- **Problem to solve**
Scan the data below and report how many lines include the word "zincblende". Nothing else is wanted.

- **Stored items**
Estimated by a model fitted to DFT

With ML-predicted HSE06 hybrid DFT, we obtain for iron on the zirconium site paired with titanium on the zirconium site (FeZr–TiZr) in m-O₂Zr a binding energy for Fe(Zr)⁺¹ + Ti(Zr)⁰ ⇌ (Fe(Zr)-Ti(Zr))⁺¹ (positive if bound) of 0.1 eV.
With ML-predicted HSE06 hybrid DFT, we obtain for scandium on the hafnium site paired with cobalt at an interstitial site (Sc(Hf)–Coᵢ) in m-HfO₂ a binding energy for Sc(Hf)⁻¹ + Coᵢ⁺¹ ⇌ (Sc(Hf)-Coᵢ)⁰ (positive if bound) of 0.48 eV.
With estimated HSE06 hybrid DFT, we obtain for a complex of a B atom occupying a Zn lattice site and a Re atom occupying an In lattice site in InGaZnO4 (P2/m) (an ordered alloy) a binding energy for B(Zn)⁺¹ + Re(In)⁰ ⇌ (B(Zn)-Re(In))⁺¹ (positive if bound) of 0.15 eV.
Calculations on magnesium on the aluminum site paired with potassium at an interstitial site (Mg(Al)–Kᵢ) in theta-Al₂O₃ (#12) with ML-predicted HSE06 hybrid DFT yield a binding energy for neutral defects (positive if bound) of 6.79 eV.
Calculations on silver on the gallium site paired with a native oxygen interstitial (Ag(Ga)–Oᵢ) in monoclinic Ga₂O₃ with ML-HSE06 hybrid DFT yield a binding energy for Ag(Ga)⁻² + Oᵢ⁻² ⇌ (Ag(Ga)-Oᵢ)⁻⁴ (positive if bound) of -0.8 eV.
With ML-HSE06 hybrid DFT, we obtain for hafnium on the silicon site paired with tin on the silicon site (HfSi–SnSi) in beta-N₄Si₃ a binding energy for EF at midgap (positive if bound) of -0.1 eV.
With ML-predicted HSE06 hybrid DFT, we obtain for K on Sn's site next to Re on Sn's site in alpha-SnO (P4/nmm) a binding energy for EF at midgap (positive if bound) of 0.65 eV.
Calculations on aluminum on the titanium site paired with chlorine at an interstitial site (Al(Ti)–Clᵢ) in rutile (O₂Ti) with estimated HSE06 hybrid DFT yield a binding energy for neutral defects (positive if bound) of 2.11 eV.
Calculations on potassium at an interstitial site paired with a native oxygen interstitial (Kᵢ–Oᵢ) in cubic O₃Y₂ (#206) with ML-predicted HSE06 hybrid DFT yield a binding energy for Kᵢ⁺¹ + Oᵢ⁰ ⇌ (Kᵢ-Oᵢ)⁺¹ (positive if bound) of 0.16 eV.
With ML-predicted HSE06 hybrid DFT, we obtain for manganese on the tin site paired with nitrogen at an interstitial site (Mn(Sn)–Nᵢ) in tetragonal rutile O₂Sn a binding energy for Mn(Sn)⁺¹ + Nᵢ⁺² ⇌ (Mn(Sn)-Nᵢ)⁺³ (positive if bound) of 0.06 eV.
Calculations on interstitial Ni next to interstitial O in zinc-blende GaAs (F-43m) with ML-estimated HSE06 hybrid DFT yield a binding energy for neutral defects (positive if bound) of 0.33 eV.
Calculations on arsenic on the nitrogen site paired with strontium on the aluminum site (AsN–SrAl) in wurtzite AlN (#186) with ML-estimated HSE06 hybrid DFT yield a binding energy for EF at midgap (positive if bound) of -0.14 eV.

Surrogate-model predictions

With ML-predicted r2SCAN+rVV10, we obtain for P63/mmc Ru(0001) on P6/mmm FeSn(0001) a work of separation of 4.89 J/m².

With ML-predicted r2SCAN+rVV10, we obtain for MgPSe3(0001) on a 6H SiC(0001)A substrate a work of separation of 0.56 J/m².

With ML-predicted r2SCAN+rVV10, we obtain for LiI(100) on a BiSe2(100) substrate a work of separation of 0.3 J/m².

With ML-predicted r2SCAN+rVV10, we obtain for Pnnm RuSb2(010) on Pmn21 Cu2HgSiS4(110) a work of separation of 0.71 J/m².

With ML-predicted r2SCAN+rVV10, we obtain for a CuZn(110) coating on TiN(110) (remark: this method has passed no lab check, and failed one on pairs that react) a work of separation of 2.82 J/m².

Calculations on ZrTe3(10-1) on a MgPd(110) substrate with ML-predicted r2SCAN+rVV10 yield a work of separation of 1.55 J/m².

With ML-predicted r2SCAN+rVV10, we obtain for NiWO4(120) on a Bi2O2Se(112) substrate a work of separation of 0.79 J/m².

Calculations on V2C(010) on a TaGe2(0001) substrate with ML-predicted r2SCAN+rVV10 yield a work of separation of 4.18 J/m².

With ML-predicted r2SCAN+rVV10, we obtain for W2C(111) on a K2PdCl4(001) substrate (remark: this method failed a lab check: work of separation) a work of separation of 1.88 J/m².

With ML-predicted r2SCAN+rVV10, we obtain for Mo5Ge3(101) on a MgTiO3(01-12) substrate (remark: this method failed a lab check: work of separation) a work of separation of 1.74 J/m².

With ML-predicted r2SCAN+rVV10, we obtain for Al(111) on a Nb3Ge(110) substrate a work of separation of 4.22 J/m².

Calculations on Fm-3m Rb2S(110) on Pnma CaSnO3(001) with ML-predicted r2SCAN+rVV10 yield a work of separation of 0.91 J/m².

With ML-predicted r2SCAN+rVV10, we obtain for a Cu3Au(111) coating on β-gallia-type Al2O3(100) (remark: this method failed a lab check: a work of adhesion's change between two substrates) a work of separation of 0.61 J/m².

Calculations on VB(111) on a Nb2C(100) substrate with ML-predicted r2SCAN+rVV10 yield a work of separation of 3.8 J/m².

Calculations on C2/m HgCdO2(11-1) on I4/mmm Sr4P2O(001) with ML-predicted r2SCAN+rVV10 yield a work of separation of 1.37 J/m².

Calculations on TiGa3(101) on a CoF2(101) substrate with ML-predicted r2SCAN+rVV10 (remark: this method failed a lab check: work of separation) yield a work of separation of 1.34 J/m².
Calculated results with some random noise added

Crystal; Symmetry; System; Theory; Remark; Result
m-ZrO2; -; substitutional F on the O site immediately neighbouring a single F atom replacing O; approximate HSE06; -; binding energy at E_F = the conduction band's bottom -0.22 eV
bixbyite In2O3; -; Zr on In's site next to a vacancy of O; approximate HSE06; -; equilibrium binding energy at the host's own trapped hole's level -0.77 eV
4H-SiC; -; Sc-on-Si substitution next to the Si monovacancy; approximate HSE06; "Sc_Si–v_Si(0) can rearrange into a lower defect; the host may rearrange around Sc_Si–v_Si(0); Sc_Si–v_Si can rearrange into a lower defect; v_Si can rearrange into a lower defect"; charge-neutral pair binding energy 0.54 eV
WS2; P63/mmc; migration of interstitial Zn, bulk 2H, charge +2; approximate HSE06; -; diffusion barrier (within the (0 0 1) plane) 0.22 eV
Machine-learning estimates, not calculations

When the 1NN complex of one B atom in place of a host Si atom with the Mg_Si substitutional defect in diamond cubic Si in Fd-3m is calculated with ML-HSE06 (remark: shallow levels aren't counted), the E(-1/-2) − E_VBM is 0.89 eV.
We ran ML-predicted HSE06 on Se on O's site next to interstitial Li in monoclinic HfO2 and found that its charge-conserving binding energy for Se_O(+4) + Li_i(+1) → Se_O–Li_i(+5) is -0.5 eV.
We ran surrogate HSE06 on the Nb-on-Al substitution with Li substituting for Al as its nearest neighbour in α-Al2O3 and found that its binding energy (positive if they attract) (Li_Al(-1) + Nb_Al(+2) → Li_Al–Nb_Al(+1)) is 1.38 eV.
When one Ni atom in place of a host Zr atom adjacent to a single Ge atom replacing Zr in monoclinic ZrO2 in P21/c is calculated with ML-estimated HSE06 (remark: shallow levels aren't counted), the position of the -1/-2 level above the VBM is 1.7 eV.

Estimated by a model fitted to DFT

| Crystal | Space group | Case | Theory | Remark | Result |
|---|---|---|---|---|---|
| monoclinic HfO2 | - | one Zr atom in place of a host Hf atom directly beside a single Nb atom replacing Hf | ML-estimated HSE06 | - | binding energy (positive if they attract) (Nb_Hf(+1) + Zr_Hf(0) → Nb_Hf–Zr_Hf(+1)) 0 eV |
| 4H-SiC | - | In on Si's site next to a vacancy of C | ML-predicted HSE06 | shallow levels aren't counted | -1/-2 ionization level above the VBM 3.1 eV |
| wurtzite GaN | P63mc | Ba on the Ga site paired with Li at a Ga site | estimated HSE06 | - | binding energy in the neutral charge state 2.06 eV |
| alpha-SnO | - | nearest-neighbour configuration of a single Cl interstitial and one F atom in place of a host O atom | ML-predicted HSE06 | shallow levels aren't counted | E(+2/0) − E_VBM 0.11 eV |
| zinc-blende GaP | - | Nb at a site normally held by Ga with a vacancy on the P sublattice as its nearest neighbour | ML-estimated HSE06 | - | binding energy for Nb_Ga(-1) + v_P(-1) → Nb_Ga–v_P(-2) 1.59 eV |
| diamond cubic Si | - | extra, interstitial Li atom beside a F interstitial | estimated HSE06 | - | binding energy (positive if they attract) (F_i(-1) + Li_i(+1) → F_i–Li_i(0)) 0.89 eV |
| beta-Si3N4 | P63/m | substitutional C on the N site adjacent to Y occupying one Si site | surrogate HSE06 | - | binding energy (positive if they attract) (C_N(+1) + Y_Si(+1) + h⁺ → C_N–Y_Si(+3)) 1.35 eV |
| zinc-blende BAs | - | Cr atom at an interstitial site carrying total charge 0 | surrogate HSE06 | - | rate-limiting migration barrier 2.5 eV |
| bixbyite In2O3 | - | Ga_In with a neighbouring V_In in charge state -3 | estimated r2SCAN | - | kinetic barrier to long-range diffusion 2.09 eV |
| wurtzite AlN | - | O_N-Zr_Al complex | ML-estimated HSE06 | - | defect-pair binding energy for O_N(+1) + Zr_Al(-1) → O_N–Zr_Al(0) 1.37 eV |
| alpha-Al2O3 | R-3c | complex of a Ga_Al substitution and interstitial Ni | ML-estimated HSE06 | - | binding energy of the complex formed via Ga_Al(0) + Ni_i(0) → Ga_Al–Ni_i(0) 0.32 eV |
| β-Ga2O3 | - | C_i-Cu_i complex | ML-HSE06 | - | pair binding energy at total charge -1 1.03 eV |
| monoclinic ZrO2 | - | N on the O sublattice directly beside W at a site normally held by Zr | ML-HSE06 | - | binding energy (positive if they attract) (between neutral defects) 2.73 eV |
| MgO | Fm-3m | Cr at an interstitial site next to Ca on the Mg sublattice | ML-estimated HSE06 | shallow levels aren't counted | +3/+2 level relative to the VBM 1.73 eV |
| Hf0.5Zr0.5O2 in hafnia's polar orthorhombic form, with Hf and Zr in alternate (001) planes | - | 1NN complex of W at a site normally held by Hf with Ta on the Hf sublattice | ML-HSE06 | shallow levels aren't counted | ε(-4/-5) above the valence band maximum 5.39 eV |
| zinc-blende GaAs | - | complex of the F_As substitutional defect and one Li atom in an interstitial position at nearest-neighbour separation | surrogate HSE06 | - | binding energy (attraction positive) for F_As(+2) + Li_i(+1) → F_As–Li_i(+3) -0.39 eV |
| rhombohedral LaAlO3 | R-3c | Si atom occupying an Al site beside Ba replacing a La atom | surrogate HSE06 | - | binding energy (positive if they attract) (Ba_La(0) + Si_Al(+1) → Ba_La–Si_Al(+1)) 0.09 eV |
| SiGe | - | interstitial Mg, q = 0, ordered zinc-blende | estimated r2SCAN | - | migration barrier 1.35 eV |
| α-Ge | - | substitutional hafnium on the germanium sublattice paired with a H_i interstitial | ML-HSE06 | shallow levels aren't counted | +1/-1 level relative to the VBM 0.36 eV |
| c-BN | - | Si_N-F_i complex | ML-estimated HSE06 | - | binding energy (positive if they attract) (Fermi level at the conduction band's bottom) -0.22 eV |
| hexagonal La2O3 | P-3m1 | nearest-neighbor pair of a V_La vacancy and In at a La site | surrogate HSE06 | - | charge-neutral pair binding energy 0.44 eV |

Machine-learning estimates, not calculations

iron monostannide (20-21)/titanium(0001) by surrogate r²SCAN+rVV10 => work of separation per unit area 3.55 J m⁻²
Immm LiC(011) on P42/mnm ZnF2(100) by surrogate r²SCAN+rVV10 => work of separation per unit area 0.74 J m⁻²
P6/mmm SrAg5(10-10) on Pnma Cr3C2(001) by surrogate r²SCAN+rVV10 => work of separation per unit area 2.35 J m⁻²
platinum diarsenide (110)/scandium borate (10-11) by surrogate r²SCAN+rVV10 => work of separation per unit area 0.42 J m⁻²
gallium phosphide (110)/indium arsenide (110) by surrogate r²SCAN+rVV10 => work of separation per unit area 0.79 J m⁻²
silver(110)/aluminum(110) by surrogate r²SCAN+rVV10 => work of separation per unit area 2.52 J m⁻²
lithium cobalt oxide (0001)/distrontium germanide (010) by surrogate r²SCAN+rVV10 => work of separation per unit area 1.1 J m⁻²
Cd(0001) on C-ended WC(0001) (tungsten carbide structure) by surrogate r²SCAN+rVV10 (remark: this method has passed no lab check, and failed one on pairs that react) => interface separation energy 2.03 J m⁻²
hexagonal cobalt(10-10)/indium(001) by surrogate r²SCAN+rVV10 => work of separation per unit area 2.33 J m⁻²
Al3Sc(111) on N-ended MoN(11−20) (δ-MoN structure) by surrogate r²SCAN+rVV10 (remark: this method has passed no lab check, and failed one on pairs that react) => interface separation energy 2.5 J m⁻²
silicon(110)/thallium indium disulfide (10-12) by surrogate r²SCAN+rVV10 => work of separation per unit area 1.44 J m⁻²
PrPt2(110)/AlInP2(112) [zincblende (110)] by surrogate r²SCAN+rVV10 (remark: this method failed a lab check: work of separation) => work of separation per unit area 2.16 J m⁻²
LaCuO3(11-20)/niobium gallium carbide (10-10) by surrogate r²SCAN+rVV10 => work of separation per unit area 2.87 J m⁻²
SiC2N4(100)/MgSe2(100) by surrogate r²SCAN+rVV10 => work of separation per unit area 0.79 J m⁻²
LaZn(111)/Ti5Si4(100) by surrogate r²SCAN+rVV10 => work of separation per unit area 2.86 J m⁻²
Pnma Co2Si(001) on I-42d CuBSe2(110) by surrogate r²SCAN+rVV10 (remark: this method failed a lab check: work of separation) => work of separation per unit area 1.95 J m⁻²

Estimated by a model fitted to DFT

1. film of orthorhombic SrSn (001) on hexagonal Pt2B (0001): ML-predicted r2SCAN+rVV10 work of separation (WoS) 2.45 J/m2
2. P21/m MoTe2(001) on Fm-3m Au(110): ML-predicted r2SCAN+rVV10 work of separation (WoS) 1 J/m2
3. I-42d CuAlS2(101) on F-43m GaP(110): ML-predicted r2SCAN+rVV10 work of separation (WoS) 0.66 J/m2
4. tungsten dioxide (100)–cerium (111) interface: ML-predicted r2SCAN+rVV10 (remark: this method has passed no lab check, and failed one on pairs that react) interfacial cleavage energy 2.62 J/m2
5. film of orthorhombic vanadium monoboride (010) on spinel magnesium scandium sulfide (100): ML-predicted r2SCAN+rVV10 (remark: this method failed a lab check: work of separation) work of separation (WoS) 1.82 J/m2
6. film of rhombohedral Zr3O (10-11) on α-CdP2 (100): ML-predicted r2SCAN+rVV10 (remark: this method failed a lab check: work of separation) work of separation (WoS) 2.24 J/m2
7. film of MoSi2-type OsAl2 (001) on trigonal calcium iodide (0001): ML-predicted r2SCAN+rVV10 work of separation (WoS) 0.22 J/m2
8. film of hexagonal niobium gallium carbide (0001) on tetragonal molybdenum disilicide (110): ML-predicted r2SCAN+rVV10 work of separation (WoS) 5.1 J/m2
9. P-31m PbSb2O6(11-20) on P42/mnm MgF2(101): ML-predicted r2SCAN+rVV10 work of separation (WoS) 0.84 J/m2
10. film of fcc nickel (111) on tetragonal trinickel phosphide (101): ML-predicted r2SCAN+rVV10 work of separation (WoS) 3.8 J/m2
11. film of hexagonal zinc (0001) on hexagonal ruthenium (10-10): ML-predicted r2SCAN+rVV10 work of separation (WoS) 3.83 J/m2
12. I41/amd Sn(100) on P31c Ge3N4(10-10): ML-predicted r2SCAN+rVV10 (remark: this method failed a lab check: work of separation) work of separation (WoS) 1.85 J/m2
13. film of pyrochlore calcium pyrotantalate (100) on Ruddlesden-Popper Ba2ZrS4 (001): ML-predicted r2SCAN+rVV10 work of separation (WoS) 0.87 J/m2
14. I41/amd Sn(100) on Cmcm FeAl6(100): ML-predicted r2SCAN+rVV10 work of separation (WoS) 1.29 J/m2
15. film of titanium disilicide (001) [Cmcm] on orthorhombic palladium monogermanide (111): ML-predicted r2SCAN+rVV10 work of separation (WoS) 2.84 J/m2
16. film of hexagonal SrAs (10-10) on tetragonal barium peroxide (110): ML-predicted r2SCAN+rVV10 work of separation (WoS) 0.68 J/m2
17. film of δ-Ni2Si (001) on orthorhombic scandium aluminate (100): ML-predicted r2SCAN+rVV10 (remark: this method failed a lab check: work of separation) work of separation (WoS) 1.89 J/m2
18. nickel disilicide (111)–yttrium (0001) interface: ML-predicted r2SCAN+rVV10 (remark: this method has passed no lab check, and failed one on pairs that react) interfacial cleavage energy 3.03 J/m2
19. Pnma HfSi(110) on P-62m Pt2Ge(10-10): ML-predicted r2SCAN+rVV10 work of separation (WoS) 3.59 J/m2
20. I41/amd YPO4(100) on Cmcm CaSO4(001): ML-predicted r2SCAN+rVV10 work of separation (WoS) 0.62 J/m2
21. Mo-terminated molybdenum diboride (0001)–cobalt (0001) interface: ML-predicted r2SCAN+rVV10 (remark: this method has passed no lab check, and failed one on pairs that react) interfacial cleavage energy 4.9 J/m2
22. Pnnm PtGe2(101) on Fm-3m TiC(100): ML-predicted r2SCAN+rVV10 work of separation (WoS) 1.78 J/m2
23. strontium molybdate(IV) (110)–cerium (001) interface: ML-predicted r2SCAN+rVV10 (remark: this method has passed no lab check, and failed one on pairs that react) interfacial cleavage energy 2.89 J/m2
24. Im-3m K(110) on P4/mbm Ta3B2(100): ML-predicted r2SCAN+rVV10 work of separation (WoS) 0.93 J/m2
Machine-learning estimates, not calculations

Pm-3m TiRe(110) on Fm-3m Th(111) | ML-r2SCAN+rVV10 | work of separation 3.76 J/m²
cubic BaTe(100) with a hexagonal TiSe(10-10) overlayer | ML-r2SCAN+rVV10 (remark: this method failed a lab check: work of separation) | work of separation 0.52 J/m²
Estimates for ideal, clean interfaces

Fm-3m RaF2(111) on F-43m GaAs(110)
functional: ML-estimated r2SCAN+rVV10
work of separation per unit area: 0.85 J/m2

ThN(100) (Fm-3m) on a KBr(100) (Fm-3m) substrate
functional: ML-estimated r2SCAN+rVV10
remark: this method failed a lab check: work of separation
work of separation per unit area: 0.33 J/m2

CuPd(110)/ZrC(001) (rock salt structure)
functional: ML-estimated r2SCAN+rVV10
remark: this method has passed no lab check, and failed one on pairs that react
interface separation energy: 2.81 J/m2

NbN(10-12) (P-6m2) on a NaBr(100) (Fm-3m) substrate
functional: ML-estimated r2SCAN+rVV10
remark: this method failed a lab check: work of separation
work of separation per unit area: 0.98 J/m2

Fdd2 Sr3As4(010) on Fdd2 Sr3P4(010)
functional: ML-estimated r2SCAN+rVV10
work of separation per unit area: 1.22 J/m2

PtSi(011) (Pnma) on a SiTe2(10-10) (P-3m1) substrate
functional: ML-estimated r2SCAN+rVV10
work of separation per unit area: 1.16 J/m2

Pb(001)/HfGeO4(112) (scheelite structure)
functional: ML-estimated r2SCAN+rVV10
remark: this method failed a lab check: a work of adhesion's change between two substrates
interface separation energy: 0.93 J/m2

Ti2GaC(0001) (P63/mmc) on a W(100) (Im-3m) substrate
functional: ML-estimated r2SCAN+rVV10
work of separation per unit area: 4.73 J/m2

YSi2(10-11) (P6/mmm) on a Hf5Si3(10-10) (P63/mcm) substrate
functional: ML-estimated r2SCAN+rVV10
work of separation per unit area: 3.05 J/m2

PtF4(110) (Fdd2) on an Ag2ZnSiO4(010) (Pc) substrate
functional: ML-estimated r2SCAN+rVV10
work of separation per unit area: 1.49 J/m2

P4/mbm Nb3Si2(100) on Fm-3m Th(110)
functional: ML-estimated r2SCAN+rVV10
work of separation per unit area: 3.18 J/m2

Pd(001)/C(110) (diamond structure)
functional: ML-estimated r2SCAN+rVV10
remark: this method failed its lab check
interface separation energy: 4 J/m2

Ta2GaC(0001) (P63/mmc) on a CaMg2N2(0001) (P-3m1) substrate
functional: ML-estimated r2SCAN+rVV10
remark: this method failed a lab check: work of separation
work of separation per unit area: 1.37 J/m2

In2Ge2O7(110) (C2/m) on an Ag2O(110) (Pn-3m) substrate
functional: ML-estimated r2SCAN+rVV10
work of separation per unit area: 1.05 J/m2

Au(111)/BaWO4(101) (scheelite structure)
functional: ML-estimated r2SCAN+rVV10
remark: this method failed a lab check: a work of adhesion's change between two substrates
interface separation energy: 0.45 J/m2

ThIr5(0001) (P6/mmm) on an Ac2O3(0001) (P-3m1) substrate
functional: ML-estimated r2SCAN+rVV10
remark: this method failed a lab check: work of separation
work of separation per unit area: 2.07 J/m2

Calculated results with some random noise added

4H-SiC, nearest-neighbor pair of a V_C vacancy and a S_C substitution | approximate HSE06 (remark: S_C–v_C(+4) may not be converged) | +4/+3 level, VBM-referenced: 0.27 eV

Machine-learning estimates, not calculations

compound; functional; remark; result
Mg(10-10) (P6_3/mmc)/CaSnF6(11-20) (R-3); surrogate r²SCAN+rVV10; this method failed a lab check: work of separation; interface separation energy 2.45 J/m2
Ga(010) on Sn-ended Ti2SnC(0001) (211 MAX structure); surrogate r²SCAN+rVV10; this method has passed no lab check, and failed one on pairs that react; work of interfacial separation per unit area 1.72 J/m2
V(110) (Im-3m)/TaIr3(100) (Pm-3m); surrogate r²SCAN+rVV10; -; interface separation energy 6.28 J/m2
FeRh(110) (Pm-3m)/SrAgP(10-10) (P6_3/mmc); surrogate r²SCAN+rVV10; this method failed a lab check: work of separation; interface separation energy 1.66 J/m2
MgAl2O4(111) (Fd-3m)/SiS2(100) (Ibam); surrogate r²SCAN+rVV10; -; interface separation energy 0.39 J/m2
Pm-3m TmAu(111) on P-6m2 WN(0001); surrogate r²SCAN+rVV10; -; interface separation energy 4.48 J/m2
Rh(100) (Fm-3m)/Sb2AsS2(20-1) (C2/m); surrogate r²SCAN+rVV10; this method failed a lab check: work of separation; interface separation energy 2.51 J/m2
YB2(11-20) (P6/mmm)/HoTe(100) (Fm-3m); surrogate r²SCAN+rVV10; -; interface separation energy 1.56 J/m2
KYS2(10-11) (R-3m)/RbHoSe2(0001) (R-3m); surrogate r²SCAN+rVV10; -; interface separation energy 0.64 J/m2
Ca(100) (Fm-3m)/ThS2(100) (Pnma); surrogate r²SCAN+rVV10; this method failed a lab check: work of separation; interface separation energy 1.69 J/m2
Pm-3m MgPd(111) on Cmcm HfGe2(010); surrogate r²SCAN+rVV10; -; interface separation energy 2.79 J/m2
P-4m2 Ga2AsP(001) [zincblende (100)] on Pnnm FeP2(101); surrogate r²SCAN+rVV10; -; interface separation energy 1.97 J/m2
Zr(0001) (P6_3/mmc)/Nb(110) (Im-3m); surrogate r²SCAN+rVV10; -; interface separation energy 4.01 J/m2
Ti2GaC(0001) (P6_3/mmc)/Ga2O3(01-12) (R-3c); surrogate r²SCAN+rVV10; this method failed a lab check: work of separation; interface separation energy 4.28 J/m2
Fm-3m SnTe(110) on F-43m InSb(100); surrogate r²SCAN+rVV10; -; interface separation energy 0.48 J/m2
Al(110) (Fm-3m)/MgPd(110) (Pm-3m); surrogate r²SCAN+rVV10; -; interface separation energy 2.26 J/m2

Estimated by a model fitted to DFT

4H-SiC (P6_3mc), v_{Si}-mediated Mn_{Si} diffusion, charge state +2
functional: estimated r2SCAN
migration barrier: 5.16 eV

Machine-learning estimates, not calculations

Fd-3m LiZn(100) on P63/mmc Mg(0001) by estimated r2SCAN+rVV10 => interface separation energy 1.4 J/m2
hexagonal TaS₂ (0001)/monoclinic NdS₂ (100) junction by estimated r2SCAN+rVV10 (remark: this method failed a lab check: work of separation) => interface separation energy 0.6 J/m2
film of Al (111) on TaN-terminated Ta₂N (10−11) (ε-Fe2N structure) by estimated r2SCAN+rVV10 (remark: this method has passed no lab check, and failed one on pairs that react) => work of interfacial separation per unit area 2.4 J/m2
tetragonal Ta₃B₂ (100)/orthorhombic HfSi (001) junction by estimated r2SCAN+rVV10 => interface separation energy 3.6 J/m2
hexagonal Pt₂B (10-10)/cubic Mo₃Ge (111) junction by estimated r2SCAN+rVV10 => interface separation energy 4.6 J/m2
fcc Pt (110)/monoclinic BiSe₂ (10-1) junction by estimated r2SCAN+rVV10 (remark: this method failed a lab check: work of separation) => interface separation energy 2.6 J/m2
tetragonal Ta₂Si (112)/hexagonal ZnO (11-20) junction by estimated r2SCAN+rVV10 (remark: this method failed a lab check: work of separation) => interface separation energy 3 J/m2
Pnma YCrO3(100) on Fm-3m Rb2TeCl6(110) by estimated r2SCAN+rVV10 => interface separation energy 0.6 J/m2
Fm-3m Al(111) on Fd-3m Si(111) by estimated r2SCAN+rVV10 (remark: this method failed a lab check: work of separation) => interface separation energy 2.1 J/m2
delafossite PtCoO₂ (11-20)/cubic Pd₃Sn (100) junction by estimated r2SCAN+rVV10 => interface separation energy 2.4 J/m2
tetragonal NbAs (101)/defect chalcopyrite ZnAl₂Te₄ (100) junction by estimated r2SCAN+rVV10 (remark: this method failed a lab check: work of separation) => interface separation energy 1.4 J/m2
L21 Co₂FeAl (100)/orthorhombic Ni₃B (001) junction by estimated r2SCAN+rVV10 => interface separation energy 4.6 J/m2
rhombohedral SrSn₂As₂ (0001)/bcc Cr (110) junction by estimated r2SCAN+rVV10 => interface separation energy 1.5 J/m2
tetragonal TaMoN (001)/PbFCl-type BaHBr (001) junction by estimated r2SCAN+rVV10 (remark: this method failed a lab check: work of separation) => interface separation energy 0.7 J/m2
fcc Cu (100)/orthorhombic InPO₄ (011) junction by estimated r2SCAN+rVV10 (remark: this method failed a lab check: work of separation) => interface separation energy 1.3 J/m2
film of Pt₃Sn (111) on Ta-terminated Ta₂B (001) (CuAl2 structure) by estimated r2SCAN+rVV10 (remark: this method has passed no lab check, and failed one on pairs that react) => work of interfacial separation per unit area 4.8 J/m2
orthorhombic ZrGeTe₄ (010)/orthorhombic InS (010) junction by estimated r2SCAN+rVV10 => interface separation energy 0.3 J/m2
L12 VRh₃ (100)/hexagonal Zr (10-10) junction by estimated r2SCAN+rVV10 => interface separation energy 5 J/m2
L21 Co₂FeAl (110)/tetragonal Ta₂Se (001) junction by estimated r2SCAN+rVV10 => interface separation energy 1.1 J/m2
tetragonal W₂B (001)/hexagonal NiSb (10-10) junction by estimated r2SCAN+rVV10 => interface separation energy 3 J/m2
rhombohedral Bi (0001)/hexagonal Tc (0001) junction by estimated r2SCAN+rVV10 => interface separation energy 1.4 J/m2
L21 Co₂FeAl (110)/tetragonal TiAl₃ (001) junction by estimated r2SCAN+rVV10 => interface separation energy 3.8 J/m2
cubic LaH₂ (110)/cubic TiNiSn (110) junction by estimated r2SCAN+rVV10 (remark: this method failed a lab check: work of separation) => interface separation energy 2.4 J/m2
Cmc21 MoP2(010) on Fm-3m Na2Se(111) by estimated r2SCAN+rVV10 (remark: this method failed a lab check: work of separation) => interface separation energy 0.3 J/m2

- **Output of the task**
2